What is required — Transcribe only part of the material below: the lines from the one containing "We ran ML-HSE06 on the" through the one containing "We ran ML-r²SCAN+rVV10 on a-C9H47Si44", inclusive, exactly as written.

Provided records —
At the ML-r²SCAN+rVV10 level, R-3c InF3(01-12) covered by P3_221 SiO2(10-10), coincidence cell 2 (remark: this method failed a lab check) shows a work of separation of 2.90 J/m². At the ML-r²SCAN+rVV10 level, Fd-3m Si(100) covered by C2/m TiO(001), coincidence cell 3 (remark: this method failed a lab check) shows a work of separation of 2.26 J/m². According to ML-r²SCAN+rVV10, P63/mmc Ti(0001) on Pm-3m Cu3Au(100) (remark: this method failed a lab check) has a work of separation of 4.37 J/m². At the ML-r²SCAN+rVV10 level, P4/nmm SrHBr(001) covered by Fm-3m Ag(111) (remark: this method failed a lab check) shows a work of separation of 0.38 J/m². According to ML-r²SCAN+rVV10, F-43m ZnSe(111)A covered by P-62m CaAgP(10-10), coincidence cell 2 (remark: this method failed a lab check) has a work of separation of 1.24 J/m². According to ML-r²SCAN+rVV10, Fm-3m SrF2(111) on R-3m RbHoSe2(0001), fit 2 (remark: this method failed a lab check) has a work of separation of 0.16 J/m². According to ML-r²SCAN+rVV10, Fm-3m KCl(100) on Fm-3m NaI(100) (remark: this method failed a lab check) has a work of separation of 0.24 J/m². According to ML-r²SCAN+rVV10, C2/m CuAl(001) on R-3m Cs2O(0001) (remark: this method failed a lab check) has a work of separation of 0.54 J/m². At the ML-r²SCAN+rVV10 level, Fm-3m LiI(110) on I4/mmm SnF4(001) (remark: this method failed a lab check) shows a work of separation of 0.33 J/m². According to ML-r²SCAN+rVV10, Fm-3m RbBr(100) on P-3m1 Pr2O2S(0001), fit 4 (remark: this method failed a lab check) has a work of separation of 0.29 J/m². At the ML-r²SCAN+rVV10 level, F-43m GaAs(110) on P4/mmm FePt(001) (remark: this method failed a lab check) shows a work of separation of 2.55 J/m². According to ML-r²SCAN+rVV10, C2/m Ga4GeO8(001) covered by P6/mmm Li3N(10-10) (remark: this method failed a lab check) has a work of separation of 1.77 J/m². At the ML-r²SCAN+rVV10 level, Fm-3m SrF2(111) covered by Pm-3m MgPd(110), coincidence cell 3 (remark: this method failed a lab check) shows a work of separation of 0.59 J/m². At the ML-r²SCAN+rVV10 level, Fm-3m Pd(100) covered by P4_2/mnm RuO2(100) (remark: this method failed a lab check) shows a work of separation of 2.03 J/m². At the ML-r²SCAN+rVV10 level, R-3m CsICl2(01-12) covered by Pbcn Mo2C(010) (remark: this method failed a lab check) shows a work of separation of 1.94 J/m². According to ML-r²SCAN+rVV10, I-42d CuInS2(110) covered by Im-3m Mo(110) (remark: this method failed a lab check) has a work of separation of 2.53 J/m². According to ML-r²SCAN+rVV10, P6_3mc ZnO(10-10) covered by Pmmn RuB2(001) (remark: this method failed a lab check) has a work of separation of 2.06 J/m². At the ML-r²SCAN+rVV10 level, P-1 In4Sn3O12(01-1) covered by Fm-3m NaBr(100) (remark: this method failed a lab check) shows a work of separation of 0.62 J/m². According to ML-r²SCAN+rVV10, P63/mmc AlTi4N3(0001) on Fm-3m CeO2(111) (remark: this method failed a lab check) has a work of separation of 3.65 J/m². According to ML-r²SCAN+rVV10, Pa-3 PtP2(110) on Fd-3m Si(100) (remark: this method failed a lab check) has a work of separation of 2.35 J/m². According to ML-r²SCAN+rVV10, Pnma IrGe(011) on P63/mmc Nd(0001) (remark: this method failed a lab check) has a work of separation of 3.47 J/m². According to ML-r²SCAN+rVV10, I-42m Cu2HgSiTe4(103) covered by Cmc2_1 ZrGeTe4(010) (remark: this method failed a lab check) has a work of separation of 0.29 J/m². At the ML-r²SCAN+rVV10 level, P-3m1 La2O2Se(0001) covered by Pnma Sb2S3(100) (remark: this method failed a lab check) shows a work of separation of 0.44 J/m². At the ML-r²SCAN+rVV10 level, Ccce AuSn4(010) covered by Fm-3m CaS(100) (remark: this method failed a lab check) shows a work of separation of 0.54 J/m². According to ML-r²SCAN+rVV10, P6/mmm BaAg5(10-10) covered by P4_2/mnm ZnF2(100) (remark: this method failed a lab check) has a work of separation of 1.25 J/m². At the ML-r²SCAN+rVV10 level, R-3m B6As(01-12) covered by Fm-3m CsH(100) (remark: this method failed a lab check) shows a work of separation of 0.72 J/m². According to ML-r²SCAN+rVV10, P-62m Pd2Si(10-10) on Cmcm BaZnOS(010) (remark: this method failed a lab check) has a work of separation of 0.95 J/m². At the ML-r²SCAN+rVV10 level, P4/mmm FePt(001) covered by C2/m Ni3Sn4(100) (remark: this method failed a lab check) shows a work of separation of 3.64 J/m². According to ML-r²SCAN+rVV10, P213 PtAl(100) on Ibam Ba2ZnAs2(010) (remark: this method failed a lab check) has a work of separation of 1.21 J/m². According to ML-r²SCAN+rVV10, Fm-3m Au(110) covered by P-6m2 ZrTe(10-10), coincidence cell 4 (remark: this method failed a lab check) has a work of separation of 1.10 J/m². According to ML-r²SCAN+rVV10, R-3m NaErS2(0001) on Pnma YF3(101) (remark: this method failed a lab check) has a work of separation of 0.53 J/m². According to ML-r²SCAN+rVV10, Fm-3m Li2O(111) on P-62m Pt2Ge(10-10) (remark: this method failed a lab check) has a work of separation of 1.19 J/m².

==

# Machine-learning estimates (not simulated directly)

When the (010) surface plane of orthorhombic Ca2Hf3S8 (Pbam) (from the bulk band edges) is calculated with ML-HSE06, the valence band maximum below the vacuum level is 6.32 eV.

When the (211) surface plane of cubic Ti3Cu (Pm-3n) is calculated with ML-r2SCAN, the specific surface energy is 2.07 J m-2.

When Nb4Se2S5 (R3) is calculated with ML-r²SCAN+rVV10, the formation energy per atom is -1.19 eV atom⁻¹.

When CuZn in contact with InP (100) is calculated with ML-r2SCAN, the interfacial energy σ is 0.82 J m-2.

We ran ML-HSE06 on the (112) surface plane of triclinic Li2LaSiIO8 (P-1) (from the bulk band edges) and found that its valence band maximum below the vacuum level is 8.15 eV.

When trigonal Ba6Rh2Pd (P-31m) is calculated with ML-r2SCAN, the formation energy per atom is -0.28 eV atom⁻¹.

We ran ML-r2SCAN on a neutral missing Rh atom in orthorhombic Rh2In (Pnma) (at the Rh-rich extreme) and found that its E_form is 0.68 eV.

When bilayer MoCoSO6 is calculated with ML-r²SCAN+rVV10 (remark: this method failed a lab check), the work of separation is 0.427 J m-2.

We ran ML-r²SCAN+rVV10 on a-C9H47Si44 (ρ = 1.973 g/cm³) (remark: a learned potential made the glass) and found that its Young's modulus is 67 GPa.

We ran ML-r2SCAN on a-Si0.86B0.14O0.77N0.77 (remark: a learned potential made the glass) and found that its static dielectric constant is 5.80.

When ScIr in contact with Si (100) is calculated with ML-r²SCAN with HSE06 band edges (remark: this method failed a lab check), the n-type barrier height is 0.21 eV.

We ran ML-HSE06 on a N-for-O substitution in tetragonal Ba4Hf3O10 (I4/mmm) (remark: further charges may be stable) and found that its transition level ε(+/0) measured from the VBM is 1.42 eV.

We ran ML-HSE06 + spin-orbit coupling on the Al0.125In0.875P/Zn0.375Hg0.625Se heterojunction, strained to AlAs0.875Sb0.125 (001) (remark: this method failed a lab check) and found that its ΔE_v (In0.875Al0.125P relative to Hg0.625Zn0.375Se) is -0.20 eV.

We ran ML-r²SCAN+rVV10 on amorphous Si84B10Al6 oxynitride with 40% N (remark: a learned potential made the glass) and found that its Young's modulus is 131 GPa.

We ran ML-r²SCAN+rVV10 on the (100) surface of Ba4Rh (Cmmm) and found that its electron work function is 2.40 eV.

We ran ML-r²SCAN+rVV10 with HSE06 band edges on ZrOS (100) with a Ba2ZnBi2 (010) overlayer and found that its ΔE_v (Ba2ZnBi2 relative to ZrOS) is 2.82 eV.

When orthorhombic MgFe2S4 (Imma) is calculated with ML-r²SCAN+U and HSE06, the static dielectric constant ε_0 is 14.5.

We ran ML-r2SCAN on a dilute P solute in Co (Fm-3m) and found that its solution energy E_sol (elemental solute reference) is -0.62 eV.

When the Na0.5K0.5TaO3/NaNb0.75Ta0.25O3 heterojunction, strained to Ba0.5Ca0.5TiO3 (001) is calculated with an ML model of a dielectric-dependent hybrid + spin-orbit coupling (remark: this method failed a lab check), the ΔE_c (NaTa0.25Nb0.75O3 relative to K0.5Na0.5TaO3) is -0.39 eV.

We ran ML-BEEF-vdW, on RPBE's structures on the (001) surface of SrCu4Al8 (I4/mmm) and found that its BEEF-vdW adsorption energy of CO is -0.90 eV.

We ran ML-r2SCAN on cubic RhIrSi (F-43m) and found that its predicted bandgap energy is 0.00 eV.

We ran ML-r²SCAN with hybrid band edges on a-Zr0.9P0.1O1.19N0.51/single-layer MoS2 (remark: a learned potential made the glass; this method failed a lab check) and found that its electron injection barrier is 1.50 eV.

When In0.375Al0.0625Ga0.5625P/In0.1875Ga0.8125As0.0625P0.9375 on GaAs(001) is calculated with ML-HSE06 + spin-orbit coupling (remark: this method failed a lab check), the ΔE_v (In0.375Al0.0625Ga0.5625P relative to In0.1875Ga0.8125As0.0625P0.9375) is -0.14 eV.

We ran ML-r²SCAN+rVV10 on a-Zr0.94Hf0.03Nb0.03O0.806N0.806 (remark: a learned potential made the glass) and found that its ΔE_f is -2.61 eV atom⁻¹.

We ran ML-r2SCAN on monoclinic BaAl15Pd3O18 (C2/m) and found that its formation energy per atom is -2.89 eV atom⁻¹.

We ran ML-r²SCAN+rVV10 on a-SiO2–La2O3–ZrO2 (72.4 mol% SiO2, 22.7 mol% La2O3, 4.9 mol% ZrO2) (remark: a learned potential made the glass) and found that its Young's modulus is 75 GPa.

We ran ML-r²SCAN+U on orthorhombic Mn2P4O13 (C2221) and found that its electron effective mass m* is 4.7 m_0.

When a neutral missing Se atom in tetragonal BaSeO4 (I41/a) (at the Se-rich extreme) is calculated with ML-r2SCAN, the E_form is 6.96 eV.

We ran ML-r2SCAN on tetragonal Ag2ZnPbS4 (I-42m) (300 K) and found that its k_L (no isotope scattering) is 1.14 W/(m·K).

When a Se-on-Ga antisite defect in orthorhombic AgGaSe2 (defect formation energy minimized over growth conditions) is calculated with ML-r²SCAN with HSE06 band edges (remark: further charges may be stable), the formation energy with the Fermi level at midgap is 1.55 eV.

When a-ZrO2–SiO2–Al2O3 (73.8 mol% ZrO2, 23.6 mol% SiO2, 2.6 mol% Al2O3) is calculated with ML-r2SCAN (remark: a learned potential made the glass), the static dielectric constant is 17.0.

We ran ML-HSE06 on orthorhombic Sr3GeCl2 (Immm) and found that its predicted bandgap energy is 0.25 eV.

Response —
We ran ML-HSE06 on the (112) surface plane of triclinic Li2LaSiIO8 (P-1) (from the bulk band edges) and found that its valence band maximum below the vacuum level is 8.15 eV.

When trigonal Ba6Rh2Pd (P-31m) is calculated with ML-r2SCAN, the formation energy per atom is -0.28 eV atom⁻¹.

We ran ML-r2SCAN on a neutral missing Rh atom in orthorhombic Rh2In (Pnma) (at the Rh-rich extreme) and found that its E_form is 0.68 eV.

When bilayer MoCoSO6 is calculated with ML-r²SCAN+rVV10 (remark: this method failed a lab check), the work of separation is 0.427 J m-2.

We ran ML-r²SCAN+rVV10 on a-C9H47Si44 (ρ = 1.973 g/cm³) (remark: a learned potential made the glass) and found that its Young's modulus is 67 GPa.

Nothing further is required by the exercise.